EXERCISE AIM: Which lines below mention "volume"? Pick each one out.

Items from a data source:
Computed values

elementary step CCHCH(O)CHC* + * → CCHCHO* + CHC* on Ir(111) by harmonic transition-state theory on rev-vdW-DF2 (remark: this method missed its lab check on barriers) → log10 of the forward rate constant in s⁻¹ (200 °C) 5.2, log10 of the forward rate constant in s⁻¹ (300 °C) 6.7, log10 of the forward rate constant in s⁻¹ (400 °C) 7.8, log10 of the backward rate constant in s⁻¹ (300 °C, per site at unit coverages) 5.7
dissociation of adsorbed SiF2I into SiF2* and I* on Si-terminated CoSi2(111) by harmonic transition-state theory on r2SCAN+rVV10//rev-vdW-DF2 (remark: the same calculation in rev-vdW-DF2 missed its lab check on barriers) → log10 of the forward rate constant in s⁻¹ (200 °C) 13.0, log10 of the forward rate constant in s⁻¹ (300 °C) 12.9, log10 of the forward rate constant in s⁻¹ (400 °C) 12.9, log10 of the backward rate constant in s⁻¹ (300 °C, per site at unit coverages) 8.8
surface reaction BF2_ads → BF_ads + F_ads on single-crystal Mo(110) by harmonic transition-state theory on r2SCAN+rVV10//rev-vdW-DF2 (remark: the same calculation in rev-vdW-DF2 missed its lab check on barriers) → log10 of the forward rate constant in s⁻¹ (200 °C) 9.7, log10 of the forward rate constant in s⁻¹ (300 °C) 10.2, log10 of the forward rate constant in s⁻¹ (400 °C) 10.5, log10 of the backward rate constant in s⁻¹ (300 °C, per site at unit coverages) 5.0
the reaction chd* → cyclo[CH2CHCHCHCHCH]* + H* on Rh(211), chd: 1,3-cyclohexadiene by harmonic transition-state theory on RPBE//rev-vdW-DF2 → log10 of the forward rate constant in s⁻¹ (200 °C) 7.6, log10 of the forward rate constant in s⁻¹ (300 °C) 8.5, log10 of the forward rate constant in s⁻¹ (400 °C) 9.1, log10 of the backward rate constant in s⁻¹ (300 °C, per site at unit coverages) 6.9, log10 of the reaction probability per collision from the gas (300 °C) 0.0
elementary step MoO(NH3)Cl4* → MoO(NH3)Cl3* + Cl* on β-Mo2N(001) (Mo/N termination) by harmonic transition-state theory on optB88-vdW//rev-vdW-DF2 (remark: the same calculation in rev-vdW-DF2 missed its lab check on barriers) → log10 of the forward rate constant in s⁻¹ (200 °C) 5.9, log10 of the forward rate constant in s⁻¹ (300 °C) 6.9, log10 of the forward rate constant in s⁻¹ (400 °C) 7.7, log10 of the backward rate constant in s⁻¹ (300 °C, per site at unit coverages) -12.3
the reaction Ti(CH3C(CH2)CH3)(N(CH3)2)2Cl* → Ti(N(CH3)2)2Cl* + CH3C(CH2)CH3* on Al-terminated Al3Ti(110) by harmonic transition-state theory on RPBE//rev-vdW-DF2 → log10 of the forward rate constant in s⁻¹ (200 °C) 11.3, log10 of the forward rate constant in s⁻¹ (300 °C) 11.8, log10 of the forward rate constant in s⁻¹ (400 °C) 12.2, log10 of the backward rate constant in s⁻¹ (300 °C, per site at unit coverages) -1.2
C6* (chain) → CCCCC* + C* on Ru(0001), chain-C6: a chain of bare carbon atoms by harmonic transition-state theory on r2SCAN+rVV10//rev-vdW-DF2 (remark: the same calculation in rev-vdW-DF2 missed its lab check on barriers) → log10 of the forward rate constant in s⁻¹ (200 °C) 0.6, log10 of the forward rate constant in s⁻¹ (300 °C) 2.7, log10 of the forward rate constant in s⁻¹ (400 °C) 4.1, log10 of the backward rate constant in s⁻¹ (300 °C, per site at unit coverages) -2.2
reaction Cu(hfac)(vtms)* → Cu(vtms)* + hfac* on Al-terminated θ-CuAl2(001) precovered with 21.9 Cu per nm², 1.83 nm² cell, hfac: hexafluoroacetylacetonate, vtms: vinyltrimethylsilane, SiC5H12 by harmonic transition-state theory on r2SCAN+rVV10//rev-vdW-DF2 (remark: the same calculation in rev-vdW-DF2 missed its lab check on clean surfaces' barriers; the surface itself rearranges; the layer rearranges into a lower form than its reference; it may split as it lands; the saddle has no imaginary mode on a rigid slab; counts from the reactant's rearranged layer; the layer is metastable; may be too fast, as any rise to the separated fragments isn't counted) → log10 of the forward rate constant in s⁻¹ (200 °C) 10.6, log10 of the forward rate constant in s⁻¹ (300 °C) 10.9, log10 of the forward rate constant in s⁻¹ (400 °C) 11.1
reaction Ni(Cp)* → Ni(cyclo[CCHCHCHCH])* + H* on Si-terminated NiSi2(111) by harmonic transition-state theory on optB88-vdW//rev-vdW-DF2 (remark: the same calculation in rev-vdW-DF2 missed its lab check on barriers) → log10 of the forward rate constant in s⁻¹ (200 °C) -4.4, log10 of the forward rate constant in s⁻¹ (300 °C) -1.3, log10 of the forward rate constant in s⁻¹ (400 °C) 0.9, log10 of the backward rate constant in s⁻¹ (300 °C, per site at unit coverages) -1.0
cleavage of a bond to I in SiI2N(C(CH3)(NCH3))(CH3)* forming SiIN(C(CH3)(NCH3))(CH3)* and I* on CoSi(100) terminated by a mixed Co/Si layer by harmonic transition-state theory on rev-vdW-DF2 (remark: this method missed its lab check on barriers; the saddle has no imaginary mode on a rigid slab) → log10 of the forward rate constant in s⁻¹ (200 °C) 12.8, log10 of the forward rate constant in s⁻¹ (300 °C) 12.9, log10 of the forward rate constant in s⁻¹ (400 °C) 12.9
cyclo[CH(SiCl2)CHCHCHCH]* decomposition to adsorbed cyclopentadienyl and SiCl2* over Si-terminated tetragonal MoSi2(112) by harmonic transition-state theory on r2SCAN+rVV10//rev-vdW-DF2 (remark: the same calculation in rev-vdW-DF2 missed its lab check on barriers; the surface itself rearranges) → log10 of the forward rate constant in s⁻¹ (200 °C) -0.3, log10 of the forward rate constant in s⁻¹ (300 °C) 2.2, log10 of the forward rate constant in s⁻¹ (400 °C) 4.0, log10 of the backward rate constant in s⁻¹ (300 °C, per site at unit coverages) 6.4
adsorbed NH3 + adsorbed Cl → adsorbed NH2 + adsorbed HCl on Al-terminated RuAl(100) by harmonic transition-state theory on r2SCAN+rVV10//rev-vdW-DF2 (remark: the same calculation in rev-vdW-DF2 missed its lab check on barriers; a lower minimum lies just before the saddle) → log10 of the forward rate constant in s⁻¹ (200 °C, per site at unit coverages) -5.2, log10 of the forward rate constant in s⁻¹ (300 °C, per site at unit coverages) -2.1, log10 of the forward rate constant in s⁻¹ (400 °C, per site at unit coverages) 0.0
the reaction CH3O* → CH3* + O* on Si-terminated C49-TiSi2(021) (axes a < c < b) by harmonic transition-state theory on optB88-vdW//rev-vdW-DF2 (remark: the same calculation in rev-vdW-DF2 missed its lab check on barriers) → log10 of the forward rate constant in s⁻¹ (200 °C) -1.5, log10 of the forward rate constant in s⁻¹ (300 °C) 1.0, log10 of the forward rate constant in s⁻¹ (400 °C) 2.8, log10 of the backward rate constant in s⁻¹ (300 °C, per site at unit coverages) -9.6
reaction Ni(CO)3* → Ni(CO)2* + CO* on Al/Ni-terminated NiAl(110) precovered with 5.3 Al(CH3) per nm², simulation cell of 0.94 nm² in the surface plane by harmonic transition-state theory on r2SCAN+rVV10//rev-vdW-DF2 (remark: the same calculation in rev-vdW-DF2 missed its lab check on clean surfaces' barriers; the barrier may be too low, as DFT didn't follow the whole path) → log10 of the forward rate constant in s⁻¹ (200 °C) 9.6, log10 of the forward rate constant in s⁻¹ (300 °C) 10.2, log10 of the forward rate constant in s⁻¹ (400 °C) 10.7, log10 of the backward rate constant in s⁻¹ (300 °C, per site at unit coverages) 3.1
cleavage of oxygen from surface-bound OSiO, with SiO and O both staying adsorbed, on tetragonal WSi2(112) terminated by silicon by harmonic transition-state theory on r2SCAN+rVV10//rev-vdW-DF2 (remark: the same calculation in rev-vdW-DF2 missed its lab check on barriers; the surface itself rearranges) → log10 of the forward rate constant in s⁻¹ (200 °C) 2.8, log10 of the forward rate constant in s⁻¹ (300 °C) 4.6, log10 of the forward rate constant in s⁻¹ (400 °C) 5.9, log10 of the backward rate constant in s⁻¹ (300 °C, per site at unit coverages) 10.8
reaction cyclo[CH2CH2CH2CH2CHCH]* → cyclo[CH2CH2CH2CHCHCH]* + H* on Al-terminated γ-TiAl(110) by harmonic transition-state theory on optB88-vdW//rev-vdW-DF2 (remark: the same calculation in rev-vdW-DF2 missed its lab check on barriers) → log10 of the forward rate constant in s⁻¹ (200 °C) 1.1, log10 of the forward rate constant in s⁻¹ (300 °C) 3.1, log10 of the forward rate constant in s⁻¹ (400 °C) 4.5, log10 of the backward rate constant in s⁻¹ (300 °C, per site at unit coverages) 2.0, log10 of the reaction probability per collision from the gas (300 °C) -7.6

Computed values

We ran r2SCAN on the (10-10) surface of CsMnBr3 [P63/mmc] (19.6 Å film) (remark: not the ground state) and found that its surface energy is 0.11 J/m2.
We ran HSE06+D3 on monoclinic ZrHf2S4Se2 [Cm, no. 8] and found that its volume is 23.9 Å³/atom.
We ran HSE06 on a neutral vacant Al site (Va_Al) (site 1 of 5) in monoclinic ordered AlP0.8As0.2 [Cm, no. 8] (50-atom cell) (remark: doubtful: the run may have ended in a false, metastable or unconverged electronic or spin state) and found that its computed widest gap near the Fermi level is 0.985 eV, its computed gap between filled and empty levels is 0.385 eV, its net spin moment of the cell is 1 μB and its largest spin moment on one atom is 0.319 μB.
We ran BEEF-vdW on the (110) facet of cubic CoNiZn2 intermetallic [Fm-3m, no. 225] (8.0 Å film) (remark: doubtful: it includes the strain energy of another functional's geometry) and found that its surface energy is 1.52 J/m2.
We ran PBEsol on a neutral vacant Ag site (Va_Ag) (6-fold site) in rhombohedral titanium silver sulfide (Ti3Ag3S8) [R-3m, no. 166] (28-atom cell) and found that its density of states within about 0.4 eV of the Fermi level is 0.296 states/eV per atom.
We ran r2SCAN on a substitutional Al impurity at the Si site (Al_Si) in hexagonal Ca3SiO5 [P6_3mc, no. 186] (1 in 4) and found that its lattice constant a is 7.290 Å, its lattice constant c is 5.261 Å, its mean distance from the doped site to its 4 nearest neighbours is 1.763 Å and its change in volume per atom is -1.117 %.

ANSWER FOR THE TASK:
We ran HSE06+D3 on monoclinic ZrHf2S4Se2 [Cm, no. 8] and found that its volume is 23.9 Å³/atom.
We ran r2SCAN on a substitutional Al impurity at the Si site (Al_Si) in hexagonal Ca3SiO5 [P6_3mc, no. 186] (1 in 4) and found that its lattice constant a is 7.290 Å, its lattice constant c is 5.261 Å, its mean distance from the doped site to its 4 nearest neighbours is 1.763 Å and its change in volume per atom is -1.117 %.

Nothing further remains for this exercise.